▶ _TASK TO CARRY OUT_:
Could you write out each entry exactly as it reads?

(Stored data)
· · · ·

Task: estimate the PBEsol result for CsRbCaCl4 (space group I4mm).
Answer: electron effective mass m* 0.43 m_e

Task: estimate the optB86b-vdW result for Ca₂ScPd₃As₄ (space group P4̄m2, tetragonal).
Answer: DOS near EF (about ±0.4 eV) 0.386 states/eV per atom

Task: estimate the r2SCAN+rVV10 result for NiTaO₄ (space group I4₁md, tetragonal).
Answer: net magnetization 0.17 μB/atom

Q: What does BEEF-vdW give for Li₂BaGeO₄(100) (space group I4̄2m, tetragonal) (8.1 Å film)?
A: The theoretical band gap Eg is 2.74 eV.

Q: What does HSE06 give for V₇Si(100) (space group I4/mmm, tetragonal) (6.3 Å film) (remark: doubtful: it includes the strain energy of another functional's geometry)?
A: The surface energy is 2.78 J m-2.

Task: estimate the PBEsol result for a B atom occupying a Si lattice site (B(Si)) in SiO₂ (space group Im3̄m, cubic) (1 in 8).
Answer: net spin magnetisation per cell 1 μB and largest single-site spin moment (m_max) 0.134 μB

Q: What does PBEsol+DMFT give for Ti₆MnP₂ (space group P6̄2m, hexagonal)?
A: The largest persistent d-electron local moment in the paramagnet is 0.345 μB, the highest instantaneous on-site magnetic moment of the d electrons is 1.948 μB and the quasiparticle mass enhancement is 1.266.

Task: estimate the TASK result for InSeO₃F(100) (space group P1̄, triclinic) (8.2 Å film).
Answer: EA 3.22 eV

Q: What does rev-vdW-DF2 give for Sr₃ZnIn(010) (space group Cmcm, orthorhombic) (10.8 Å film)?
A: The E_vac − EF is 2.59 eV.

Task: estimate the PBEsol result for the (10-11) surface of MgNi6Ga8 (space group R-3) (11.2 Å film).
Answer: surface energy 1.77 J m-2

Q: What does PET-OMat-S (machine-learned potential) give for FeCuTi₄Si₄ (space group Cm, monoclinic)?
A: The mean atomic volume is 14.2 A^3/atom.

Q: What does OFR2 give for In₂BiSe₂S₂ (space group Imma, orthorhombic)?
A: The DOS near EF (about ±0.4 eV) is 0.252 states/eV per atom.

Q: What does r2SCAN give for Y₂Au₂Zn₃ (space group C2/m, monoclinic)?
A: The mean atomic volume is 19.5 A^3/atom.

Measurements on undoped In2Ge2O7 (C2/m) find a band gap of 4.43 eV.
Q: What does HSE06 give for a P atom occupying an In lattice site (P(In)) in pyrochlore In₂Ge₂O₇ (1 in 8)?
A: The theoretical width of the largest electronic gap close to EF is 2.455 eV and the theoretical energy gap between occupied and unoccupied states is 2.455 eV.

Task: estimate the r2SCAN+rVV10+SOC result for a Pd atom occupying an Ag lattice site (Pd(Ag)) (site 1 of 3) in ordered SrAg₂Sn₀.₅Ge₁.₅ (space group C222, orthorhombic) (1 in 12) (remark: doubtful: it includes the strain energy of another functional's geometry).
Answer: substitutional energy -0.86 eV

Experimentally, bulk GaAs0.5Sb0.5 (alloy, F-43m) has a band gap of 0.81 eV.
Task: estimate the r2SCAN result for the (110) surface of Ga2AsSb (space group Pmn21) (8.1 Å film).
Answer: theoretical band gap Eg 0.82 eV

· · · ·

▶ _THE ANSWER_:
Task: estimate the PBEsol result for CsRbCaCl4 (space group I4mm).
Answer: electron effective mass m* 0.43 m_e

Task: estimate the optB86b-vdW result for Ca₂ScPd₃As₄ (space group P4̄m2, tetragonal).
Answer: DOS near EF (about ±0.4 eV) 0.386 states/eV per atom

Task: estimate the r2SCAN+rVV10 result for NiTaO₄ (space group I4₁md, tetragonal).
Answer: net magnetization 0.17 μB/atom

Q: What does BEEF-vdW give for Li₂BaGeO₄(100) (space group I4̄2m, tetragonal) (8.1 Å film)?
A: The theoretical band gap Eg is 2.74 eV.

Q: What does HSE06 give for V₇Si(100) (space group I4/mmm, tetragonal) (6.3 Å film) (remark: doubtful: it includes the strain energy of another functional's geometry)?
A: The surface energy is 2.78 J m-2.

Task: estimate the PBEsol result for a B atom occupying a Si lattice site (B(Si)) in SiO₂ (space group Im3̄m, cubic) (1 in 8).
Answer: net spin magnetisation per cell 1 μB and largest single-site spin moment (m_max) 0.134 μB

Q: What does PBEsol+DMFT give for Ti₆MnP₂ (space group P6̄2m, hexagonal)?
A: The largest persistent d-electron local moment in the paramagnet is 0.345 μB, the highest instantaneous on-site magnetic moment of the d electrons is 1.948 μB and the quasiparticle mass enhancement is 1.266.

Task: estimate the TASK result for InSeO₃F(100) (space group P1̄, triclinic) (8.2 Å film).
Answer: EA 3.22 eV

Q: What does rev-vdW-DF2 give for Sr₃ZnIn(010) (space group Cmcm, orthorhombic) (10.8 Å film)?
A: The E_vac − EF is 2.59 eV.

Task: estimate the PBEsol result for the (10-11) surface of MgNi6Ga8 (space group R-3) (11.2 Å film).
Answer: surface energy 1.77 J m-2

Q: What does PET-OMat-S (machine-learned potential) give for FeCuTi₄Si₄ (space group Cm, monoclinic)?
A: The mean atomic volume is 14.2 A^3/atom.

Q: What does OFR2 give for In₂BiSe₂S₂ (space group Imma, orthorhombic)?
A: The DOS near EF (about ±0.4 eV) is 0.252 states/eV per atom.

Q: What does r2SCAN give for Y₂Au₂Zn₃ (space group C2/m, monoclinic)?
A: The mean atomic volume is 19.5 A^3/atom.

Measurements on undoped In2Ge2O7 (C2/m) find a band gap of 4.43 eV.
Q: What does HSE06 give for a P atom occupying an In lattice site (P(In)) in pyrochlore In₂Ge₂O₇ (1 in 8)?
A: The theoretical width of the largest electronic gap close to EF is 2.455 eV and the theoretical energy gap between occupied and unoccupied states is 2.455 eV.

Task: estimate the r2SCAN+rVV10+SOC result for a Pd atom occupying an Ag lattice site (Pd(Ag)) (site 1 of 3) in ordered SrAg₂Sn₀.₅Ge₁.₅ (space group C222, orthorhombic) (1 in 12) (remark: doubtful: it includes the strain energy of another functional's geometry).
Answer: substitutional energy -0.86 eV

Experimentally, bulk GaAs0.5Sb0.5 (alloy, F-43m) has a band gap of 0.81 eV.
Task: estimate the r2SCAN result for the (110) surface of Ga2AsSb (space group Pmn21) (8.1 Å film).
Answer: theoretical band gap Eg 0.82 eV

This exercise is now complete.